WHAT YOU HAVE TO DO: For this exercise, reproduce the entries below exactly, but only from the line containing "Mg 7.744 2.686 8.55" through the line containing "O 9.237 1.445 0.158", both included.

________________

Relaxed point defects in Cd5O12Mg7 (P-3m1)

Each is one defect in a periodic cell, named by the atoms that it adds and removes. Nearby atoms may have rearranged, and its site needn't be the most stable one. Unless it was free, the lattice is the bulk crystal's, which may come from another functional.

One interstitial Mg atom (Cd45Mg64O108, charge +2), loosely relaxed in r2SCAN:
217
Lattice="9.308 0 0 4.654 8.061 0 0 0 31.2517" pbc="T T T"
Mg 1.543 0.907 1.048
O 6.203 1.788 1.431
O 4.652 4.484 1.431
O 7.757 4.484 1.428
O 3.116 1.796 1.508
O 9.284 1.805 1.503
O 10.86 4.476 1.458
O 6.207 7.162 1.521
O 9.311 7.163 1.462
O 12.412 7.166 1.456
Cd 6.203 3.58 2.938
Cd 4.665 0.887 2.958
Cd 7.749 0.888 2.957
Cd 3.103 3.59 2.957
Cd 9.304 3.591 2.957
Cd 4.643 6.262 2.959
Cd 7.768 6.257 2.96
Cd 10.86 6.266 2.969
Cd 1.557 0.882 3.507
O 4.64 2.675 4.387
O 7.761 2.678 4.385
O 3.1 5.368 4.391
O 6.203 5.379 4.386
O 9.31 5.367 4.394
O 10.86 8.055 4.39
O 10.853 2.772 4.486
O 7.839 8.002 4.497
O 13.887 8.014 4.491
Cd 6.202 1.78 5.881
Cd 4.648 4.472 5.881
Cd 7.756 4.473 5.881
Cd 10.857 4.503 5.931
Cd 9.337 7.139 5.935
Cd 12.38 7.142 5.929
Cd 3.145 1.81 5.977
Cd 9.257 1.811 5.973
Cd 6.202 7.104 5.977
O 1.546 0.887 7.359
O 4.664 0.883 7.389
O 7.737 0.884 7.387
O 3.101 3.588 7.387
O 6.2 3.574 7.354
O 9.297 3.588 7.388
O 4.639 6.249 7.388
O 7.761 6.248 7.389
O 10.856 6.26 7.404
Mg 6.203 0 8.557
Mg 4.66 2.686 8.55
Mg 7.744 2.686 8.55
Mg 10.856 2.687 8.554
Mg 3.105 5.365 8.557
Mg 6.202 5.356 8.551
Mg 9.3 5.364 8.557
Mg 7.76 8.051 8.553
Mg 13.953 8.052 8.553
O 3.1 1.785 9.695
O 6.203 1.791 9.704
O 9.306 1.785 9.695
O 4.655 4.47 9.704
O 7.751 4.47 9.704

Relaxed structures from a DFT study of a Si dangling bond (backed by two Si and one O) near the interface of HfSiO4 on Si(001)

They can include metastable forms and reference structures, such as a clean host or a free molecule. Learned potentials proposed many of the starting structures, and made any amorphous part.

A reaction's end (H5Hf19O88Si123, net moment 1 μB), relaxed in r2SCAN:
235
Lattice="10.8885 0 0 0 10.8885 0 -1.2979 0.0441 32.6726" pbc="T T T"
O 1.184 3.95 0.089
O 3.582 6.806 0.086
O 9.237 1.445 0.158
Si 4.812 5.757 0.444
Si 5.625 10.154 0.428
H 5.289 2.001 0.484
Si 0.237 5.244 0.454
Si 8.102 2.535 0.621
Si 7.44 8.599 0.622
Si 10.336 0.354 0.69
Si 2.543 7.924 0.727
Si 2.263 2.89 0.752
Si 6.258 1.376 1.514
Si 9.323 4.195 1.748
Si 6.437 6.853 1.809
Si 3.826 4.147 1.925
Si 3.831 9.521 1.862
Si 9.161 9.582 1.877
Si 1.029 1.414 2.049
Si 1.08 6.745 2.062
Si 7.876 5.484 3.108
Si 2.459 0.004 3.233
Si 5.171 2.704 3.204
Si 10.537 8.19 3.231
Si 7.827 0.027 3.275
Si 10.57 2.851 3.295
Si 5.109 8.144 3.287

________________

EXPECTED OUTPUT:
Mg 7.744 2.686 8.55
Mg 10.856 2.687 8.554
Mg 3.105 5.365 8.557
Mg 6.202 5.356 8.551
Mg 9.3 5.364 8.557
Mg 7.76 8.051 8.553
Mg 13.953 8.052 8.553
O 3.1 1.785 9.695
O 6.203 1.791 9.704
O 9.306 1.785 9.695
O 4.655 4.47 9.704
O 7.751 4.47 9.704

Relaxed structures from a DFT study of a Si dangling bond (backed by two Si and one O) near the interface of HfSiO4 on Si(001)

They can include metastable forms and reference structures, such as a clean host or a free molecule. Learned potentials proposed many of the starting structures, and made any amorphous part.

A reaction's end (H5Hf19O88Si123, net moment 1 μB), relaxed in r2SCAN:
235
Lattice="10.8885 0 0 0 10.8885 0 -1.2979 0.0441 32.6726" pbc="T T T"
O 1.184 3.95 0.089
O 3.582 6.806 0.086
O 9.237 1.445 0.158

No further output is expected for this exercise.